What you have to do:
Once the line with "[DFT-PBEsol] GeAsSe, Ga" is found in the entries below, repeat it and each following line exactly, up to and including the line with "[DFT (r2SCAN)] NaBeAs". Add no other lines.

Exercise input:
DFT results

[DFT-PBEsol] CrB2, (11-20) film, about 7 Å thick, with W for the outermost Cr: DOS within ~0.2 eV of EF = 0.695 states/eV per atom, largest on-site spin moment = 0.707 Bohr magnetons
[DFT-PBE] MoCoSi (F-43m): heat of formation = -0.2 eV per atom
[DFT-PBE] stishovite (silica) (P4₂/mnm), neutral Si vacancy (V_Si), 24-atom cell: average outward relaxation of the first-neighbor shell around the defect = 0.117 Å, maximum host-atom displacement Δr_max = 0.147 Å
[DFT-PBEsol] GeAsSe, Ga substituting for Ge (site 2 of 2) in a sheet, 1 in 8: substitution energy = 0.4 eV
[PET-OMat-S (machine-learned potential)] MnFeNi (I4mm), neutral Mn vacancy (V_Mn), 54-atom cell, from the pure elements: E_form = 1.4 eV
[revPBE] PtPdGeSi (Pmc21), (010) surface, 6.1 Å film: DOS within ~0.2 eV of EF = 0.435 states/eV per atom
[rSCAN] Al₃In₂GaTe₃Se₃, two-dimensional structure (remark: doubtful): ionisation energy = 5.7 eV
[PET-MAD-S 1.6 (machine-learned potential)] BaCa₂F₆ (Immm): mean atomic volume = 15 Å^3/atom
[DFT (r2SCAN)] alpha-quartz germanium dioxide: calculated maximum gap around the Fermi energy = 3.993 eV, calculated energy separation between the highest filled and lowest empty states = 3.993 eV; vs expt.: band gap 6.6 eV (hexagonal, quartz type)
[PW91] TaWN₂ (Pmc2₁): DOS within ~0.2 eV of EF = 0.411 states/eV per atom
[PET-OMAD-S (machine-learned potential)] Ba3SrAg8As8 (I4/mmm): max. Γ phonon freq. (computed cell) = 187.0 1/cm, formation energy referenced to the I4/mmm phases of BaAg₂As₂ and SrAg₂As₂ = 1.882 meV per atom
[DFT-PBEsol] BaTaSbO₆ (P312), (11-20) face, 10.7 Å film: ionisation energy = 7.2 eV
[PBE0] thorium oxyselenide (P4/nmm), As substitutional on Se (As_Se), 1 in 8: calculated energy separation between the highest filled and lowest empty states = 1.127 eV, M_tot per cell = 1 Bohr magnetons, largest on-site spin moment = 0.311 Bohr magnetons
[DFT-PBE] cubic zirconium nitride, Sn substitutional on Zr (Sn_Zr), 1 in 16: unit-cell parameter a = 4.617 Å, average of the 6 shortest interatomic distances from the doping site = 2.345 Å, lattice volume change on a per-atom basis = 1.388 %
[DFT (r2SCAN)] NaBeAs (P6₃/mmc), Fe substitutional on Be (Fe_Be), 1 in 8: unit-cell parameter a = 3.859 Å, c-axis lattice parameter = 8.936 Å, average of the 3 shortest interatomic distances from the doping site = 2.335 Å, lattice volume change on a per-atom basis = 3.065 %
[DFT (LDA)] B20 cobalt monosilicide, (001) face, 17.7 Å film: vacuum work function = 4.8 eV; vs expt.: CoSi (P213): work function 4.87 eV (polycrystal)
[PET-MAD-S 1.6 (machine-learned potential)] MoSiC₂ (P6₃mc) (remark: without LO-TO splitting): ω_max(Γ) = 764 1/cm
[DFT (r2SCAN)] Al₃P₂As (P3m1), (11-20) face, 9.9 Å film (remark: doubtful: it includes the strain energy of another functional's geometry): surface formation energy = 1.0 J/m^2
[AM05] Cu (Fm-3m), neutral H interstitial, 27-atom cell, from the pure elements (remark: doubtful: it includes the strain energy of another functional's geometry): E_form = 0.4 eV
[DFT-PBE] ordered Hf₀.₅Ti₀.₅SSe (Pm) (remark: doubtful: it includes the strain energy of another functional's geometry): heat of formation = -1.3 eV per atom
[DFT-PBEsol] ordered Zr₀.₅Ti₀.₅Ge (Pmma): DOS within ~0.4 eV of EF = 0.564 states/eV per atom
[PET-OMat-S (machine-learned potential)] MgS (P63mc), (10-10) surface, 3.4 Å film: surface formation energy = 0.4 J/m^2
[DFT (r2SCAN)] Cd2Sn2GeO8 (P-1): unit-cell parameter a = 3.148 Å, unit cell dimension b = 7.156 Å, c-axis lattice parameter = 8.292 Å
[DFT-PBE] SrCo₂As₂ (I4/mmm), Si substitutional on As (Si_As), 10% Si: unit-cell parameter a = 3.993 Å, c-axis lattice parameter = 11.41 Å, average of the 4 shortest interatomic distances from the doping site = 2.254 Å, lattice volume change on a per-atom basis = -0.918 %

Task result:
[DFT-PBEsol] GeAsSe, Ga substituting for Ge (site 2 of 2) in a sheet, 1 in 8: substitution energy = 0.4 eV
[PET-OMat-S (machine-learned potential)] MnFeNi (I4mm), neutral Mn vacancy (V_Mn), 54-atom cell, from the pure elements: E_form = 1.4 eV
[revPBE] PtPdGeSi (Pmc21), (010) surface, 6.1 Å film: DOS within ~0.2 eV of EF = 0.435 states/eV per atom
[rSCAN] Al₃In₂GaTe₃Se₃, two-dimensional structure (remark: doubtful): ionisation energy = 5.7 eV
[PET-MAD-S 1.6 (machine-learned potential)] BaCa₂F₆ (Immm): mean atomic volume = 15 Å^3/atom
[DFT (r2SCAN)] alpha-quartz germanium dioxide: calculated maximum gap around the Fermi energy = 3.993 eV, calculated energy separation between the highest filled and lowest empty states = 3.993 eV; vs expt.: band gap 6.6 eV (hexagonal, quartz type)
[PW91] TaWN₂ (Pmc2₁): DOS within ~0.2 eV of EF = 0.411 states/eV per atom
[PET-OMAD-S (machine-learned potential)] Ba3SrAg8As8 (I4/mmm): max. Γ phonon freq. (computed cell) = 187.0 1/cm, formation energy referenced to the I4/mmm phases of BaAg₂As₂ and SrAg₂As₂ = 1.882 meV per atom
[DFT-PBEsol] BaTaSbO₆ (P312), (11-20) face, 10.7 Å film: ionisation energy = 7.2 eV
[PBE0] thorium oxyselenide (P4/nmm), As substitutional on Se (As_Se), 1 in 8: calculated energy separation between the highest filled and lowest empty states = 1.127 eV, M_tot per cell = 1 Bohr magnetons, largest on-site spin moment = 0.311 Bohr magnetons
[DFT-PBE] cubic zirconium nitride, Sn substitutional on Zr (Sn_Zr), 1 in 16: unit-cell parameter a = 4.617 Å, average of the 6 shortest interatomic distances from the doping site = 2.345 Å, lattice volume change on a per-atom basis = 1.388 %
[DFT (r2SCAN)] NaBeAs (P6₃/mmc), Fe substitutional on Be (Fe_Be), 1 in 8: unit-cell parameter a = 3.859 Å, c-axis lattice parameter = 8.936 Å, average of the 3 shortest interatomic distances from the doping site = 2.335 Å, lattice volume change on a per-atom basis = 3.065 %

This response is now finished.